== GOAL OF THE EXERCISE ==
Write out all of the listing exactly. Add nothing to it.

*** DATA SHOWN ***

DFT results

formula & system & method & remark & result \\
\hline
OH-terminated amorphous HfO$_{2}$ (6.7 OH nm⁻²) & tricarbonyl(trimethylenemethane)ruthenium adsorbed on a full inhibitor layer of ethanol (bound by EtOH + OH* → C2H5O* + H2O; 5.9 per nm²), less one molecule per cell,, A = 1.19 nm² per cell & transition-state theory on HSE06-D3(BJ)//r²SCAN+rVV10 & not checked against measurements; one patch of a glass that a learned potential made; with estimated vibrations & Arrhenius activation energy of molecular desorption (250 °C) 0.57 eV; log10 of the rate constant of molecular desorption in s⁻¹ (150 °C) 10.7; log10 of the rate constant of molecular desorption in s⁻¹ (250 °C) 12.0; log10 of the rate constant of molecular desorption in s⁻¹ (350 °C) 12.9 \\
amorphous SiO2 with 4.1 OH per nm² & dimethylbis(methylcyclopentadienyl)hafnium adsorbed on a full inhibitor layer of acetic acid (bound by AcOH + OH* → C2H3O2* + H2O; 3.4 per nm²), 1.45 nm² cell & transition-state theory on HSE06-D3(BJ)//r²SCAN+rVV10 & not checked against measurements; one patch of a glass that a learned potential made; the slab has a lower form; with estimated vibrations & Arrhenius activation energy of molecular desorption (250 °C) 0.84 eV; log10 of the rate constant of molecular desorption in s⁻¹ (150 °C) 8.4; log10 of the rate constant of molecular desorption in s⁻¹ (250 °C) 10.3; log10 of the rate constant of molecular desorption in s⁻¹ (350 °C) 11.6 \\
clean TiN(100) & MoCl5 adsorbed on a full inhibitor layer of trimethoxy(phenyl)silane (bound by SiPh(OMe)3 → SiC8H11O2* + CH3O*; 1.1 per nm²), A = 1.78 nm² per cell & transition-state theory on r²SCAN+rVV10 & not checked against measurements; its electronic state is in doubt; with estimated vibrations & Arrhenius activation energy of molecular desorption (400 °C) 7.02 eV; log10 of the prefactor of molecular desorption in s⁻¹ (400 °C) 19.3; log10 of the rate constant of molecular desorption in s⁻¹ (250 °C) -48.3; log10 of the rate constant of molecular desorption in s⁻¹ (400 °C) -33.3; log10 of the rate constant of molecular desorption in s⁻¹ (550 °C) -23.7 \\
amorphous Si$_{3}$N$_{4}$ with surface densities of 4.3 NH$_{2}$ and 4.3 NH per nm² & 1-octanethiol adsorbed, A = 2.33 nm² per cell & transition-state theory on rev-vdW-DF2//r²SCAN+rVV10 & not checked against measurements; one patch of a glass that a learned potential made; the slab has a lower form & Arrhenius activation energy of molecular desorption (250 °C) 0.86 eV; log10 of the rate constant of molecular desorption in s⁻¹ (150 °C) 9.0; log10 of the rate constant of molecular desorption in s⁻¹ (250 °C) 11.0; log10 of the rate constant of molecular desorption in s⁻¹ (350 °C) 12.3 \\
bare Ru(0001) & tricarbonyl(1,3-cyclohexadiene)ruthenium adsorbed on a full inhibitor layer of bis(dimethylamino)dimethylsilane (bound by SiMe2(NMe2)2 → SiC6H17N2* + ½ H2; 1.9 per nm²), less one molecule per cell,, 1.57 nm² cell & transition-state theory on rev-vdW-DF2//r²SCAN+rVV10 & not checked against measurements; with estimated vibrations & Arrhenius activation energy of molecular desorption (250 °C) 3.24 eV; log10 of the rate constant of molecular desorption in s⁻¹ (150 °C) -17.7; log10 of the rate constant of molecular desorption in s⁻¹ (250 °C) -10.3; log10 of the rate constant of molecular desorption in s⁻¹ (350 °C) -5.3 \\
bare tungsten(110) & bis(ethylcyclopentadienyl)ruthenium adsorbed on a full inhibitor layer of butanal (bound by butanal → C4H7O* + ½ H2; 4.0 per nm²), less one molecule per cell,, A = 1.48 nm² per cell & transition-state theory on optB88-vdW//r²SCAN+rVV10 & not checked against measurements; with estimated vibrations & Arrhenius activation energy of molecular desorption (250 °C) 0.99 eV; log10 of the rate constant of molecular desorption in s⁻¹ (150 °C) 6.4; log10 of the rate constant of molecular desorption in s⁻¹ (250 °C) 8.7; log10 of the rate constant of molecular desorption in s⁻¹ (350 °C) 10.2 \\
OH-terminated amorphous Al$_{2}$O$_{3}$ (7.2 OH nm⁻²) & Mo(CO)6 adsorbed on a full inhibitor layer of trichloro(propyl)silane (bound by Si(nPr)Cl3 + H* → SiC3H7Cl2* + HCl; 2.7 per nm²), A = 1.11 nm² per cell & transition-state theory on HSE06-D3(BJ)//r²SCAN+rVV10 & not checked against measurements; one patch of a glass that a learned potential made; the slab has a lower form; with estimated vibrations & Arrhenius activation energy of molecular desorption (250 °C) 0.67 eV; log10 of the rate constant of molecular desorption in s⁻¹ (150 °C) 8.4; log10 of the rate constant of molecular desorption in s⁻¹ (250 °C) 10.0; log10 of the rate constant of molecular desorption in s⁻¹ (350 °C) 11.0 \\
bare molybdenum(110) & pyrrole adsorbed, A = 1.12 nm² per cell & transition-state theory on rev-vdW-DF2//r²SCAN+rVV10 & this method missed its lab check on desorption & Arrhenius activation energy of molecular desorption (250 °C) 2.25 eV; log10 of the rate constant of molecular desorption in s⁻¹ (150 °C) -8.3; log10 of the rate constant of molecular desorption in s⁻¹ (250 °C) -3.2; log10 of the rate constant of molecular desorption in s⁻¹ (350 °C) 0.3; log10 of the rate constant of molecular desorption in s⁻¹ (450 °C) 2.7 \\
clean NiSi(010) (Pnma setting, b the shortest axis) & tricarbonyl(trimethylenemethane)ruthenium adsorbed on a full inhibitor layer of (dimethylamino)trimethylsilane (bound by SiMe3(NMe2) → SiC5H14N* + ½ H2; 0.9 per nm²), A = 1.13 nm² per cell & transition-state theory on optB88-vdW//r²SCAN+rVV10 & not checked against measurements; the slab has a lower form; with estimated vibrations & Arrhenius activation energy of molecular desorption (250 °C) 0.88 eV; log10 of the rate constant of molecular desorption in s⁻¹ (150 °C) 9.2; log10 of the rate constant of molecular desorption in s⁻¹ (250 °C) 11.2; log10 of the rate constant of molecular desorption in s⁻¹ (350 °C) 12.6 \\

*** End of DATA SHOWN ***

== OUTPUT OF THE TASK ==
DFT results

formula & system & method & remark & result \\
\hline
OH-terminated amorphous HfO$_{2}$ (6.7 OH nm⁻²) & tricarbonyl(trimethylenemethane)ruthenium adsorbed on a full inhibitor layer of ethanol (bound by EtOH + OH* → C2H5O* + H2O; 5.9 per nm²), less one molecule per cell,, A = 1.19 nm² per cell & transition-state theory on HSE06-D3(BJ)//r²SCAN+rVV10 & not checked against measurements; one patch of a glass that a learned potential made; with estimated vibrations & Arrhenius activation energy of molecular desorption (250 °C) 0.57 eV; log10 of the rate constant of molecular desorption in s⁻¹ (150 °C) 10.7; log10 of the rate constant of molecular desorption in s⁻¹ (250 °C) 12.0; log10 of the rate constant of molecular desorption in s⁻¹ (350 °C) 12.9 \\
amorphous SiO2 with 4.1 OH per nm² & dimethylbis(methylcyclopentadienyl)hafnium adsorbed on a full inhibitor layer of acetic acid (bound by AcOH + OH* → C2H3O2* + H2O; 3.4 per nm²), 1.45 nm² cell & transition-state theory on HSE06-D3(BJ)//r²SCAN+rVV10 & not checked against measurements; one patch of a glass that a learned potential made; the slab has a lower form; with estimated vibrations & Arrhenius activation energy of molecular desorption (250 °C) 0.84 eV; log10 of the rate constant of molecular desorption in s⁻¹ (150 °C) 8.4; log10 of the rate constant of molecular desorption in s⁻¹ (250 °C) 10.3; log10 of the rate constant of molecular desorption in s⁻¹ (350 °C) 11.6 \\
clean TiN(100) & MoCl5 adsorbed on a full inhibitor layer of trimethoxy(phenyl)silane (bound by SiPh(OMe)3 → SiC8H11O2* + CH3O*; 1.1 per nm²), A = 1.78 nm² per cell & transition-state theory on r²SCAN+rVV10 & not checked against measurements; its electronic state is in doubt; with estimated vibrations & Arrhenius activation energy of molecular desorption (400 °C) 7.02 eV; log10 of the prefactor of molecular desorption in s⁻¹ (400 °C) 19.3; log10 of the rate constant of molecular desorption in s⁻¹ (250 °C) -48.3; log10 of the rate constant of molecular desorption in s⁻¹ (400 °C) -33.3; log10 of the rate constant of molecular desorption in s⁻¹ (550 °C) -23.7 \\
amorphous Si$_{3}$N$_{4}$ with surface densities of 4.3 NH$_{2}$ and 4.3 NH per nm² & 1-octanethiol adsorbed, A = 2.33 nm² per cell & transition-state theory on rev-vdW-DF2//r²SCAN+rVV10 & not checked against measurements; one patch of a glass that a learned potential made; the slab has a lower form & Arrhenius activation energy of molecular desorption (250 °C) 0.86 eV; log10 of the rate constant of molecular desorption in s⁻¹ (150 °C) 9.0; log10 of the rate constant of molecular desorption in s⁻¹ (250 °C) 11.0; log10 of the rate constant of molecular desorption in s⁻¹ (350 °C) 12.3 \\
bare Ru(0001) & tricarbonyl(1,3-cyclohexadiene)ruthenium adsorbed on a full inhibitor layer of bis(dimethylamino)dimethylsilane (bound by SiMe2(NMe2)2 → SiC6H17N2* + ½ H2; 1.9 per nm²), less one molecule per cell,, 1.57 nm² cell & transition-state theory on rev-vdW-DF2//r²SCAN+rVV10 & not checked against measurements; with estimated vibrations & Arrhenius activation energy of molecular desorption (250 °C) 3.24 eV; log10 of the rate constant of molecular desorption in s⁻¹ (150 °C) -17.7; log10 of the rate constant of molecular desorption in s⁻¹ (250 °C) -10.3; log10 of the rate constant of molecular desorption in s⁻¹ (350 °C) -5.3 \\
bare tungsten(110) & bis(ethylcyclopentadienyl)ruthenium adsorbed on a full inhibitor layer of butanal (bound by butanal → C4H7O* + ½ H2; 4.0 per nm²), less one molecule per cell,, A = 1.48 nm² per cell & transition-state theory on optB88-vdW//r²SCAN+rVV10 & not checked against measurements; with estimated vibrations & Arrhenius activation energy of molecular desorption (250 °C) 0.99 eV; log10 of the rate constant of molecular desorption in s⁻¹ (150 °C) 6.4; log10 of the rate constant of molecular desorption in s⁻¹ (250 °C) 8.7; log10 of the rate constant of molecular desorption in s⁻¹ (350 °C) 10.2 \\
OH-terminated amorphous Al$_{2}$O$_{3}$ (7.2 OH nm⁻²) & Mo(CO)6 adsorbed on a full inhibitor layer of trichloro(propyl)silane (bound by Si(nPr)Cl3 + H* → SiC3H7Cl2* + HCl; 2.7 per nm²), A = 1.11 nm² per cell & transition-state theory on HSE06-D3(BJ)//r²SCAN+rVV10 & not checked against measurements; one patch of a glass that a learned potential made; the slab has a lower form; with estimated vibrations & Arrhenius activation energy of molecular desorption (250 °C) 0.67 eV; log10 of the rate constant of molecular desorption in s⁻¹ (150 °C) 8.4; log10 of the rate constant of molecular desorption in s⁻¹ (250 °C) 10.0; log10 of the rate constant of molecular desorption in s⁻¹ (350 °C) 11.0 \\
bare molybdenum(110) & pyrrole adsorbed, A = 1.12 nm² per cell & transition-state theory on rev-vdW-DF2//r²SCAN+rVV10 & this method missed its lab check on desorption & Arrhenius activation energy of molecular desorption (250 °C) 2.25 eV; log10 of the rate constant of molecular desorption in s⁻¹ (150 °C) -8.3; log10 of the rate constant of molecular desorption in s⁻¹ (250 °C) -3.2; log10 of the rate constant of molecular desorption in s⁻¹ (350 °C) 0.3; log10 of the rate constant of molecular desorption in s⁻¹ (450 °C) 2.7 \\
clean NiSi(010) (Pnma setting, b the shortest axis) & tricarbonyl(trimethylenemethane)ruthenium adsorbed on a full inhibitor layer of (dimethylamino)trimethylsilane (bound by SiMe3(NMe2) → SiC5H14N* + ½ H2; 0.9 per nm²), A = 1.13 nm² per cell & transition-state theory on optB88-vdW//r²SCAN+rVV10 & not checked against measurements; the slab has a lower form; with estimated vibrations & Arrhenius activation energy of molecular desorption (250 °C) 0.88 eV; log10 of the rate constant of molecular desorption in s⁻¹ (150 °C) 9.2; log10 of the rate constant of molecular desorption in s⁻¹ (250 °C) 11.2; log10 of the rate constant of molecular desorption in s⁻¹ (350 °C) 12.6 \\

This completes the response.